• _PROMPT_
Copy every line of the records below that holds the word "Pnma".
-- Opening Marker --
Surrogate-model predictions

At the surrogate r²SCAN+rVV10 level, CaCN₂(01-12) [R-3m]/KCl(110) [Fm-3m] shows a work of separation per unit area of 0.35 J m-2.
At the surrogate r²SCAN+rVV10 level, Nb₅N₆(0001) [P6₃/mcm]/YAg(110) [Pm-3m] shows a work of separation per unit area of 2.08 J m-2.
According to surrogate r²SCAN+rVV10, Nb₅Se₄(110) [I4/m]/LaCuO₂(01-12) [R-3m] (remark: this method failed a lab check: work of separation) has a work of separation per unit area of 0.81 J m-2.
According to surrogate r²SCAN+rVV10, PdSi(101) [Pnma]/Mo(110) [Im-3m] has a work of separation per unit area of 3.84 J m-2.
According to surrogate r²SCAN+rVV10, Ru(10-10) [P6₃/mmc]/InGaO₃(0001) [P6₃/mmc] (remark: this method failed a lab check: work of separation) has a work of separation per unit area of 1.79 J m-2.
According to surrogate r²SCAN+rVV10, Al₃Sc(111) deposited on NbN(001) (remark: this method has passed no lab check, and failed one on pairs that react) has an interface separation energy of 1.78 J m-2.
According to surrogate r²SCAN+rVV10, Pd₂B(101) [Pnnm]/FeNi₃(111) [Pm-3m] has a work of separation per unit area of 3.69 J m-2.
According to surrogate r²SCAN+rVV10, Fm-3m Cu(111) on Fd-3m LaNi2(110) has a work of separation per unit area of 3.01 J m-2.
According to surrogate r²SCAN+rVV10, Pnma TiB(001) on Fm-3m SrS(100) (remark: this method failed a lab check: work of separation) has a work of separation per unit area of 1.26 J m-2.
At the surrogate r²SCAN+rVV10 level, KI(100) [Fm-3m]/CaMg₂N₂(10-11) [P-3m1] shows a work of separation per unit area of 0.27 J m-2.
According to surrogate r²SCAN+rVV10, Yb(111) [Fm-3m]/RbDyS₂(10-14) [R-3m] (remark: this method failed a lab check: work of separation) has a work of separation per unit area of 1.21 J m-2.
At the surrogate r²SCAN+rVV10 level, Cu₂ZnSnS₄(100) [I-4]/InGaP₂(001) [P-4m2] [zincblende (100)] shows a work of separation per unit area of 1.15 J m-2.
-- Closing Marker --
• _YOUR RESPONSE_
According to surrogate r²SCAN+rVV10, PdSi(101) [Pnma]/Mo(110) [Im-3m] has a work of separation per unit area of 3.84 J m-2.
According to surrogate r²SCAN+rVV10, Pnma TiB(001) on Fm-3m SrS(100) (remark: this method failed a lab check: work of separation) has a work of separation per unit area of 1.26 J m-2.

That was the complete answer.